Your instructions: Copy the records below verbatim, from the first line through the line containing "glass | 15.2 |", inclusive, and output nothing else.

Source data:
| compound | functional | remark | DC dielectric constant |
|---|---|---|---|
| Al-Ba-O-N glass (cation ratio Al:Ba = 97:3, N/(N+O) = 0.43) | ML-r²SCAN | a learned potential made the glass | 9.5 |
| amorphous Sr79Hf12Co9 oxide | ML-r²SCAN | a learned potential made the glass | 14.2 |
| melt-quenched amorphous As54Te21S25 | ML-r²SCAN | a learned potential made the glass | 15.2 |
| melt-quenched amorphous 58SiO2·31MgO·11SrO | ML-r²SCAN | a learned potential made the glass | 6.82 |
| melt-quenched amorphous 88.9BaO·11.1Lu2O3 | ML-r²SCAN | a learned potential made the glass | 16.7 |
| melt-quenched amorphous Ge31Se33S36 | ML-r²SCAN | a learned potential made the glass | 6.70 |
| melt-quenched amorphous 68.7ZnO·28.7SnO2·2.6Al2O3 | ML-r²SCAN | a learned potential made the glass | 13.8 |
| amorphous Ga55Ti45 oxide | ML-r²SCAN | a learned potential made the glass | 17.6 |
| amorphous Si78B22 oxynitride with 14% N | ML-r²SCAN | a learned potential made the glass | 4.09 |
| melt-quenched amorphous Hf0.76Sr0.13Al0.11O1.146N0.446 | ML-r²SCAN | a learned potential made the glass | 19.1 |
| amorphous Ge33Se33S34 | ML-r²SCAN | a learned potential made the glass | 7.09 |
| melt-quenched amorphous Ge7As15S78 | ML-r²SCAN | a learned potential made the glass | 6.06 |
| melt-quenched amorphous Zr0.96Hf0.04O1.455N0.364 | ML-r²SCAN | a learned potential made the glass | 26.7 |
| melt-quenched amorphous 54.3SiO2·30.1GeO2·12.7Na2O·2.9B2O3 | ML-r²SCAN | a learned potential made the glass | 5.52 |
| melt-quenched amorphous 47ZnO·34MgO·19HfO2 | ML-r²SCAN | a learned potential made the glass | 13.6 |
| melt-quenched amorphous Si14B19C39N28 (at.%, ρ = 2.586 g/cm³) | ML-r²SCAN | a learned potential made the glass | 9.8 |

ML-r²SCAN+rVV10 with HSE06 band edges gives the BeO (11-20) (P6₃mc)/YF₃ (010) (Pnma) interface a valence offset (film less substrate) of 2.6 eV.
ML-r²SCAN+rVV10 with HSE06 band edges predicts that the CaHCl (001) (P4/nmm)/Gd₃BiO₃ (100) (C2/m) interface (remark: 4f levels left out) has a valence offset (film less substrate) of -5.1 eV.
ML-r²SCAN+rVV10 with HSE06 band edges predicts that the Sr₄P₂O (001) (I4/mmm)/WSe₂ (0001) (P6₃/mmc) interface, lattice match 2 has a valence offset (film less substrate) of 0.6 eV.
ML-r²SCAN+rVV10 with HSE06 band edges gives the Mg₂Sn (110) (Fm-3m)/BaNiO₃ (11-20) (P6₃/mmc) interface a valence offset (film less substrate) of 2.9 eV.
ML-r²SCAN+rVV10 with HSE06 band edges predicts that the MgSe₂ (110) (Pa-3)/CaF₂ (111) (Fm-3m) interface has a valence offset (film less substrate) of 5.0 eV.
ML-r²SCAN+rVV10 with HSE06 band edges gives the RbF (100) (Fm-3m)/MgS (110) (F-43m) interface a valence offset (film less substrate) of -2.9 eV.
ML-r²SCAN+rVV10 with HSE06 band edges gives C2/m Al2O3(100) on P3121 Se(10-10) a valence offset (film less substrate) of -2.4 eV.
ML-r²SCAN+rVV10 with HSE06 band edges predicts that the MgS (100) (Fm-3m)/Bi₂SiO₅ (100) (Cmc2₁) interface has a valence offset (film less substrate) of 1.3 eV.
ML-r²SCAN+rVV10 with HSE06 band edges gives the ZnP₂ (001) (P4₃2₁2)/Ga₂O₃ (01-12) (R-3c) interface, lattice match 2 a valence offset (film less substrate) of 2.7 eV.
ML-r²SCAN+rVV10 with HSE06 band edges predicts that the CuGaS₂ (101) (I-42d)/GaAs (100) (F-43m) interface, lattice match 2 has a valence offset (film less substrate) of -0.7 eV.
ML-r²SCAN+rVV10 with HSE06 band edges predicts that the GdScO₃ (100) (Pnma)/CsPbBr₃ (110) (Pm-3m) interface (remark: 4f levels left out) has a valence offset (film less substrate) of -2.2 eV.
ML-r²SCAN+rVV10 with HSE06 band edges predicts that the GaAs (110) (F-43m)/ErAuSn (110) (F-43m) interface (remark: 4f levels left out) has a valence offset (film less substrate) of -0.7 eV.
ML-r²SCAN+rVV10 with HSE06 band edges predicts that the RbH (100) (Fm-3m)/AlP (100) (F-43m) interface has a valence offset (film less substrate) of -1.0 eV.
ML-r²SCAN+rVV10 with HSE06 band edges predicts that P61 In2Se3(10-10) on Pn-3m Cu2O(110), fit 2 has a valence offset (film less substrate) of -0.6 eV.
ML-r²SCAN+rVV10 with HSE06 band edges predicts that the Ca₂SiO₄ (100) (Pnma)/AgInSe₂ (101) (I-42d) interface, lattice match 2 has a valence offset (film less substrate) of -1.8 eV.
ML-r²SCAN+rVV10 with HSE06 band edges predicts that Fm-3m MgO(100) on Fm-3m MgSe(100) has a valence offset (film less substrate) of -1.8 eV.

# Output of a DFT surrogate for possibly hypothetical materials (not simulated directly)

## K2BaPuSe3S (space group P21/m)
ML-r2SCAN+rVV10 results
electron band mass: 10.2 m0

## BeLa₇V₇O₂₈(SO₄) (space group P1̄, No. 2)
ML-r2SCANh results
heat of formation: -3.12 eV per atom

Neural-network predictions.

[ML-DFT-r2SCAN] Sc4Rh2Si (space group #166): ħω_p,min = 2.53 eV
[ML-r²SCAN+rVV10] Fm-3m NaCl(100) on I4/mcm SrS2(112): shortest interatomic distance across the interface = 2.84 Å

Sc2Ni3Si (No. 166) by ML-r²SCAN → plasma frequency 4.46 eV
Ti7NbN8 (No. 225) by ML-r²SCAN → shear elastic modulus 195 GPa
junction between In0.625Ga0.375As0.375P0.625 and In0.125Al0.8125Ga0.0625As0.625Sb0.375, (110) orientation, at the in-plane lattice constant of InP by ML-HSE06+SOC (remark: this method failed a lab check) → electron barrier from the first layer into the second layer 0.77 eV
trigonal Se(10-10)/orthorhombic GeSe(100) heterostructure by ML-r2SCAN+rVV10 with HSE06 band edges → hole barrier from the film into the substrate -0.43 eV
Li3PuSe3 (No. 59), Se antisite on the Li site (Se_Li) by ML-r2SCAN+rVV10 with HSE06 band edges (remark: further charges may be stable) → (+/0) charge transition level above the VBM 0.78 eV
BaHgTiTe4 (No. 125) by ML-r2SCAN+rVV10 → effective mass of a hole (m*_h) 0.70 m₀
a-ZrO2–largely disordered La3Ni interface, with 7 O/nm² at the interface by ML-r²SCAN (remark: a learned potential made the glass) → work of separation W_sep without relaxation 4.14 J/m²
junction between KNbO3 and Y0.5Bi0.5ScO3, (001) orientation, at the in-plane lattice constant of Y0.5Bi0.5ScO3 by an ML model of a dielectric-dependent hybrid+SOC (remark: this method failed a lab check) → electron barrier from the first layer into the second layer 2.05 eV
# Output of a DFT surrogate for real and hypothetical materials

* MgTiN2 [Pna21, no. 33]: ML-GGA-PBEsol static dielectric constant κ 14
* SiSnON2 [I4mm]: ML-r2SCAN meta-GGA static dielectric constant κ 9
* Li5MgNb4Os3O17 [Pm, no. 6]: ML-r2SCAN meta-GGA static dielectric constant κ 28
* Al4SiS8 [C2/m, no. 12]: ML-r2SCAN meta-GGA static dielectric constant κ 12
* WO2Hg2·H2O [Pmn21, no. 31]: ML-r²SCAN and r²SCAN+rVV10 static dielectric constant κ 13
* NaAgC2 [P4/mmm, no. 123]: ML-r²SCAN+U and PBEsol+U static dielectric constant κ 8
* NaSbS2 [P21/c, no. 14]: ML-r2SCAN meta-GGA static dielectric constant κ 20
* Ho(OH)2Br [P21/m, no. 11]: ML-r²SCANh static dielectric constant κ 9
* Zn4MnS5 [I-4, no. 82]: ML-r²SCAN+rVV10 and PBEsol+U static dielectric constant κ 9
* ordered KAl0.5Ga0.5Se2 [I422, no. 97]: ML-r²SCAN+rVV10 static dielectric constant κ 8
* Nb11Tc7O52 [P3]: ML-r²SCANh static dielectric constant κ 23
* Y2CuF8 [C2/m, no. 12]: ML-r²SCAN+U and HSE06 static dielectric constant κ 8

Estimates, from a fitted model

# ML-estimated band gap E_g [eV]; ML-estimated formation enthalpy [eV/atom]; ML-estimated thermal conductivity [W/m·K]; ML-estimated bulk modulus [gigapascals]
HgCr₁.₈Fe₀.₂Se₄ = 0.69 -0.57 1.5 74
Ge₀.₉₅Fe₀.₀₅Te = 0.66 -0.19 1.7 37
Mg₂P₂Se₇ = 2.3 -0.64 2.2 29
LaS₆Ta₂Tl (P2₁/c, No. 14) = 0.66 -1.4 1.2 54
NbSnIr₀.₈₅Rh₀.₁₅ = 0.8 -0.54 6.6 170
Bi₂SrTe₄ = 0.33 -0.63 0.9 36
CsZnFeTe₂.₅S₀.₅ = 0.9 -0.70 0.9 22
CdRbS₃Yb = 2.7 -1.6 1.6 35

Written response:
| compound | functional | remark | DC dielectric constant |
|---|---|---|---|
| Al-Ba-O-N glass (cation ratio Al:Ba = 97:3, N/(N+O) = 0.43) | ML-r²SCAN | a learned potential made the glass | 9.5 |
| amorphous Sr79Hf12Co9 oxide | ML-r²SCAN | a learned potential made the glass | 14.2 |
| melt-quenched amorphous As54Te21S25 | ML-r²SCAN | a learned potential made the glass | 15.2 |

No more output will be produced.